**EXERCISE GOAL**
Word for word, restate all of the entries.

**SUPPLIED DATA**
---------------
{"formula": "4H-carborundum", "case": "W_Si center, at a cubic (k) Si lattice site, total spin moment 0 μB in the +2 charge state and 1 μB in the +1 charge state", "xc": "DD-r2SCAN + one-dimensional multiphonon theory with HSE06 coupling", "remark": "other routes probably dominate; such values missed their lab check badly, and real capture can be far faster", "direct multiphonon-emission cross section for valence-band hole capture at 300 K, q = +1 [cm²]": 4.8e-22}
{"formula": "β-gallium sesquioxide", "case": "As_O center, at the O site with 4 Ga neighbors (average distance 2.01 Å), spin moment 1 μB in the +4 charge state and 0 μB in the +3 charge state", "xc": "HSE06 + one-dimensional multiphonon theory", "remark": "it has rearranged away from the named sites; one charge is never the lowest (negative U); an unsure charge correction; one vibration describes it poorly; other routes probably dominate; such values missed their lab check badly, and real capture can be far faster", "electron trapping cross-section at 300 K, direct multiphonon mechanism, trap charge +4 before capture [cm²]": 1.1e-17, "electron trapping cross-section at 150 K, direct multiphonon mechanism, trap charge +4 before capture [cm²]": 9.8e-18, "electron trapping cross-section at 450 K, direct multiphonon mechanism, trap charge +4 before capture [cm²]": 1.7e-17, "direct multiphonon rate coefficient for electron capture at T = 300 K into the defect with initial charge q = +4 [cm³/s]": 2.4e-10, "local Arrhenius activation energy of the electron-capture cross-section σn at about 300 K, trap charge +4 before capture [eV]": 0.02}
{"formula": "alpha-gallium mononitride", "case": "Rh_Ga center, M_tot = 2 μ_B at q = 0, M_tot = 3 μ_B at q = -1", "xc": "HISS + one-dimensional multiphonon theory with HSE06 coupling", "remark": "from an extrapolated curve; other routes probably dominate; depends on where the coupling is taken; such values missed their lab check badly, and real capture can be far faster", "direct multiphonon-emission cross section for valence-band hole capture at 300 K, q = -1 [cm²]": 9.1e-22}
{"formula": "β-trisilicon tetranitride", "case": "Siᵢ center, M_tot = 0 μ_B at q = +2, M_tot = 1 μ_B at q = +1", "xc": "r2SCAN + one-dimensional multiphonon theory with HSE06 coupling", "remark": "such values missed their lab check badly, and real capture can be far faster", "direct multiphonon-emission cross section for valence-band hole capture at 300 K, q = +1 [cm²]": 3.1e-21}
{"formula": "monoclinic HfO2", "sg": "P21/c", "case": "As on Hf's site, net spin 1 μB at charge 0 and 0 μB at charge -1", "xc": "r2SCAN + one-dimensional multiphonon theory with HSE06 coupling", "remark": "one charge is never the lowest (negative U); the host also self-traps holes; from an extrapolated curve; other routes probably dominate; near or past the s-wave limit, so it only shows fast capture; such values missed their lab check badly, and real capture can be far faster", "direct multiphonon-emission cross section for valence-band hole capture at 300 K, q = -1 [cm²]": 3.6e-14}
{"formula": "monoclinic ZrO2", "sg": "P21/c", "case": "Ca on Zr's site, net spin 0 μB at charge 0 and 1 μB at charge -1", "xc": "HSE06 + one-dimensional multiphonon theory", "remark": "one charge is never the lowest (negative U); the carrier changes its orbital on the way; one vibration describes it poorly; from an extrapolated curve; such values missed their lab check badly, and real capture can be far faster", "electron trapping cross-section at 300 K, direct multiphonon mechanism, trap charge 0 before capture [cm²]": 5.7e-16, "electron trapping cross-section at 150 K, direct multiphonon mechanism, trap charge 0 before capture [cm²]": 6.9e-16, "electron trapping cross-section at 450 K, direct multiphonon mechanism, trap charge 0 before capture [cm²]": 5.4e-16, "direct multiphonon rate coefficient for electron capture at T = 300 K into the defect with initial charge q = 0 [cm³/s]": 3.8e-09, "local Arrhenius activation energy of the electron-capture cross-section σn at about 300 K, trap charge 0 before capture [eV]": 0.00}
{"formula": "quartz (silicon(IV) oxide)", "sg": "P3₂21, No. 154", "case": "Hᵢ–As_Si pair, M_tot = 0 μ_B at q = +2, M_tot = 1 μ_B at q = +1", "xc": "DD-r2SCAN + one-dimensional multiphonon theory with HSE06 coupling", "remark": "it has rearranged away from the named sites; one charge is never the lowest (negative U); the pair isn't bound at some charges; one vibration describes it poorly; other routes probably dominate; depends on where the coupling is taken; such values missed their lab check badly, and real capture can be far faster", "electron trapping cross-section at 300 K, direct multiphonon mechanism, trap charge +2 before capture [cm²]": 6.5e-22}
{"formula": "diamond cubic elemental silicon", "case": "C_Si–Au_Si pair, M_tot = 1 μ_B at q = 0, M_tot = 2 μ_B at q = -1", "xc": "HSE06 + one-dimensional multiphonon theory", "remark": "the spin is unsure; other routes probably dominate; such values missed their lab check badly, and real capture can be far faster", "electron trapping cross-section at 300 K, direct multiphonon mechanism, trap charge 0 before capture [cm²]": 7.9e-22, "electron trapping cross-section at 150 K, direct multiphonon mechanism, trap charge 0 before capture [cm²]": 1.3e-23, "electron trapping cross-section at 450 K, direct multiphonon mechanism, trap charge 0 before capture [cm²]": 8.9e-21, "direct multiphonon rate coefficient for electron capture at T = 300 K into the defect with initial charge q = 0 [cm³/s]": 1.6e-14, "local Arrhenius activation energy of the electron-capture cross-section σn at about 300 K, trap charge 0 before capture [eV]": 0.16}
---------------
**COMPLETED EXERCISE**
{"formula": "4H-carborundum", "case": "W_Si center, at a cubic (k) Si lattice site, total spin moment 0 μB in the +2 charge state and 1 μB in the +1 charge state", "xc": "DD-r2SCAN + one-dimensional multiphonon theory with HSE06 coupling", "remark": "other routes probably dominate; such values missed their lab check badly, and real capture can be far faster", "direct multiphonon-emission cross section for valence-band hole capture at 300 K, q = +1 [cm²]": 4.8e-22}
{"formula": "β-gallium sesquioxide", "case": "As_O center, at the O site with 4 Ga neighbors (average distance 2.01 Å), spin moment 1 μB in the +4 charge state and 0 μB in the +3 charge state", "xc": "HSE06 + one-dimensional multiphonon theory", "remark": "it has rearranged away from the named sites; one charge is never the lowest (negative U); an unsure charge correction; one vibration describes it poorly; other routes probably dominate; such values missed their lab check badly, and real capture can be far faster", "electron trapping cross-section at 300 K, direct multiphonon mechanism, trap charge +4 before capture [cm²]": 1.1e-17, "electron trapping cross-section at 150 K, direct multiphonon mechanism, trap charge +4 before capture [cm²]": 9.8e-18, "electron trapping cross-section at 450 K, direct multiphonon mechanism, trap charge +4 before capture [cm²]": 1.7e-17, "direct multiphonon rate coefficient for electron capture at T = 300 K into the defect with initial charge q = +4 [cm³/s]": 2.4e-10, "local Arrhenius activation energy of the electron-capture cross-section σn at about 300 K, trap charge +4 before capture [eV]": 0.02}
{"formula": "alpha-gallium mononitride", "case": "Rh_Ga center, M_tot = 2 μ_B at q = 0, M_tot = 3 μ_B at q = -1", "xc": "HISS + one-dimensional multiphonon theory with HSE06 coupling", "remark": "from an extrapolated curve; other routes probably dominate; depends on where the coupling is taken; such values missed their lab check badly, and real capture can be far faster", "direct multiphonon-emission cross section for valence-band hole capture at 300 K, q = -1 [cm²]": 9.1e-22}
{"formula": "β-trisilicon tetranitride", "case": "Siᵢ center, M_tot = 0 μ_B at q = +2, M_tot = 1 μ_B at q = +1", "xc": "r2SCAN + one-dimensional multiphonon theory with HSE06 coupling", "remark": "such values missed their lab check badly, and real capture can be far faster", "direct multiphonon-emission cross section for valence-band hole capture at 300 K, q = +1 [cm²]": 3.1e-21}
{"formula": "monoclinic HfO2", "sg": "P21/c", "case": "As on Hf's site, net spin 1 μB at charge 0 and 0 μB at charge -1", "xc": "r2SCAN + one-dimensional multiphonon theory with HSE06 coupling", "remark": "one charge is never the lowest (negative U); the host also self-traps holes; from an extrapolated curve; other routes probably dominate; near or past the s-wave limit, so it only shows fast capture; such values missed their lab check badly, and real capture can be far faster", "direct multiphonon-emission cross section for valence-band hole capture at 300 K, q = -1 [cm²]": 3.6e-14}
{"formula": "monoclinic ZrO2", "sg": "P21/c", "case": "Ca on Zr's site, net spin 0 μB at charge 0 and 1 μB at charge -1", "xc": "HSE06 + one-dimensional multiphonon theory", "remark": "one charge is never the lowest (negative U); the carrier changes its orbital on the way; one vibration describes it poorly; from an extrapolated curve; such values missed their lab check badly, and real capture can be far faster", "electron trapping cross-section at 300 K, direct multiphonon mechanism, trap charge 0 before capture [cm²]": 5.7e-16, "electron trapping cross-section at 150 K, direct multiphonon mechanism, trap charge 0 before capture [cm²]": 6.9e-16, "electron trapping cross-section at 450 K, direct multiphonon mechanism, trap charge 0 before capture [cm²]": 5.4e-16, "direct multiphonon rate coefficient for electron capture at T = 300 K into the defect with initial charge q = 0 [cm³/s]": 3.8e-09, "local Arrhenius activation energy of the electron-capture cross-section σn at about 300 K, trap charge 0 before capture [eV]": 0.00}
{"formula": "quartz (silicon(IV) oxide)", "sg": "P3₂21, No. 154", "case": "Hᵢ–As_Si pair, M_tot = 0 μ_B at q = +2, M_tot = 1 μ_B at q = +1", "xc": "DD-r2SCAN + one-dimensional multiphonon theory with HSE06 coupling", "remark": "it has rearranged away from the named sites; one charge is never the lowest (negative U); the pair isn't bound at some charges; one vibration describes it poorly; other routes probably dominate; depends on where the coupling is taken; such values missed their lab check badly, and real capture can be far faster", "electron trapping cross-section at 300 K, direct multiphonon mechanism, trap charge +2 before capture [cm²]": 6.5e-22}
{"formula": "diamond cubic elemental silicon", "case": "C_Si–Au_Si pair, M_tot = 1 μ_B at q = 0, M_tot = 2 μ_B at q = -1", "xc": "HSE06 + one-dimensional multiphonon theory", "remark": "the spin is unsure; other routes probably dominate; such values missed their lab check badly, and real capture can be far faster", "electron trapping cross-section at 300 K, direct multiphonon mechanism, trap charge 0 before capture [cm²]": 7.9e-22, "electron trapping cross-section at 150 K, direct multiphonon mechanism, trap charge 0 before capture [cm²]": 1.3e-23, "electron trapping cross-section at 450 K, direct multiphonon mechanism, trap charge 0 before capture [cm²]": 8.9e-21, "direct multiphonon rate coefficient for electron capture at T = 300 K into the defect with initial charge q = 0 [cm³/s]": 1.6e-14, "local Arrhenius activation energy of the electron-capture cross-section σn at about 300 K, trap charge 0 before capture [eV]": 0.16}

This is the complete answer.